§ **Assignment**: Within the records below, reproduce without change the lines from the line that has "When GdYPI2 (P3m1)" through the line that has "We ran DFT-r2SCAN on AgPd2Sc", and only those.

★ ★ ★

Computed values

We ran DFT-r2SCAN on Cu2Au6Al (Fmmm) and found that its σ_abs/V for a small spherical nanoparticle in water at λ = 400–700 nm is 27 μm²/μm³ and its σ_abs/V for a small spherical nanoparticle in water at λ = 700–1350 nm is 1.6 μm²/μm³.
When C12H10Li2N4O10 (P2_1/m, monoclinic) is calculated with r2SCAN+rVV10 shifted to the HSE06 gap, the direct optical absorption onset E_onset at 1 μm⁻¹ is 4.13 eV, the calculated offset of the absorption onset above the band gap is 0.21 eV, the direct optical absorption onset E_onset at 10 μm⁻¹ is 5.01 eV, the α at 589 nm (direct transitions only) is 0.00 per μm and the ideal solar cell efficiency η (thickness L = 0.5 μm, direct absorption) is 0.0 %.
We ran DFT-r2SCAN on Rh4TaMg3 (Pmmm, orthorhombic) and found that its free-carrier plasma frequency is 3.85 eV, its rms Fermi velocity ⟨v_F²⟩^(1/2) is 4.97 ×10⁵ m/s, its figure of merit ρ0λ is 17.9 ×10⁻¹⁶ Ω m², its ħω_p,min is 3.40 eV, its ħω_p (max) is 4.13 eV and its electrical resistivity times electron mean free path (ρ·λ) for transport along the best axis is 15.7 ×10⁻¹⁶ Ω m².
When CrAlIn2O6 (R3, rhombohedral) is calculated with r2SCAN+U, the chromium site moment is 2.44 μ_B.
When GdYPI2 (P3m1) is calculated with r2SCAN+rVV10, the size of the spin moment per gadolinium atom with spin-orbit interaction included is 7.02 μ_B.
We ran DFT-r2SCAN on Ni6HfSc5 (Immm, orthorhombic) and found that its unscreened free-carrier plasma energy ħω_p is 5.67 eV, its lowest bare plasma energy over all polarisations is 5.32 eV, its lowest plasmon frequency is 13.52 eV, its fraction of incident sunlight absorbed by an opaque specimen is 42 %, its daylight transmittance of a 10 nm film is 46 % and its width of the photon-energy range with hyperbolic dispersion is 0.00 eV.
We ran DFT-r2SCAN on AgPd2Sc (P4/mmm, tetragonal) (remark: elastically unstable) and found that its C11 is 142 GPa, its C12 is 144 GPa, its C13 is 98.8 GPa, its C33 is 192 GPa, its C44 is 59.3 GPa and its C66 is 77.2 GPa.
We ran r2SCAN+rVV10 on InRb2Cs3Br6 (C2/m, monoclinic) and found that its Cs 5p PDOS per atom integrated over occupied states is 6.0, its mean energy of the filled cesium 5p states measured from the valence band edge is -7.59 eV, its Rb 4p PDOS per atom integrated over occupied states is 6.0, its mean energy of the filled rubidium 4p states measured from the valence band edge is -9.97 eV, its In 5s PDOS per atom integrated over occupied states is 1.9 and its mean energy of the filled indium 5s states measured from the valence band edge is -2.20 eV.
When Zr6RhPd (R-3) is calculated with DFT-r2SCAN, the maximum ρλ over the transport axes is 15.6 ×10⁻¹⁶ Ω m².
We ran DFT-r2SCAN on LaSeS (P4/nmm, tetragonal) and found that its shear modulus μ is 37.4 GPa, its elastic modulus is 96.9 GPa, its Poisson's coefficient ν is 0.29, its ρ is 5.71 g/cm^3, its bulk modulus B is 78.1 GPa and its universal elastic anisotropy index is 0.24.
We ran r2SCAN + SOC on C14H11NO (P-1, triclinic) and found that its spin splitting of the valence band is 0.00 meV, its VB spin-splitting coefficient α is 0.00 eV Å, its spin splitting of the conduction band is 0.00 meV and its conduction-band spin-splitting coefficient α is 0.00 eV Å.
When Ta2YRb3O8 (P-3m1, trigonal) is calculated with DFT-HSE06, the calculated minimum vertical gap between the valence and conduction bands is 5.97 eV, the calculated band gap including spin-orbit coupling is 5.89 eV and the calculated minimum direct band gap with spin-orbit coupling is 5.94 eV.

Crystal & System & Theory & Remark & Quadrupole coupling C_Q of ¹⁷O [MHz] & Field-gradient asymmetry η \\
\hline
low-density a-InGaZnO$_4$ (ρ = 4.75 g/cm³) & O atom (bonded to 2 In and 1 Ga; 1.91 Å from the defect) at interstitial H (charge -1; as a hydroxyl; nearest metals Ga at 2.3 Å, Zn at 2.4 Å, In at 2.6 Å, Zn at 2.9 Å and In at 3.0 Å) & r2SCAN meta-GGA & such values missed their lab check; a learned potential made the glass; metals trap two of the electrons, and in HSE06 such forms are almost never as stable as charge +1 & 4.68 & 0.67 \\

★ ★ ★

§ **Written solution**:
When GdYPI2 (P3m1) is calculated with r2SCAN+rVV10, the size of the spin moment per gadolinium atom with spin-orbit interaction included is 7.02 μ_B.
We ran DFT-r2SCAN on Ni6HfSc5 (Immm, orthorhombic) and found that its unscreened free-carrier plasma energy ħω_p is 5.67 eV, its lowest bare plasma energy over all polarisations is 5.32 eV, its lowest plasmon frequency is 13.52 eV, its fraction of incident sunlight absorbed by an opaque specimen is 42 %, its daylight transmittance of a 10 nm film is 46 % and its width of the photon-energy range with hyperbolic dispersion is 0.00 eV.
We ran DFT-r2SCAN on AgPd2Sc (P4/mmm, tetragonal) (remark: elastically unstable) and found that its C11 is 142 GPa, its C12 is 144 GPa, its C13 is 98.8 GPa, its C33 is 192 GPa, its C44 is 59.3 GPa and its C66 is 77.2 GPa.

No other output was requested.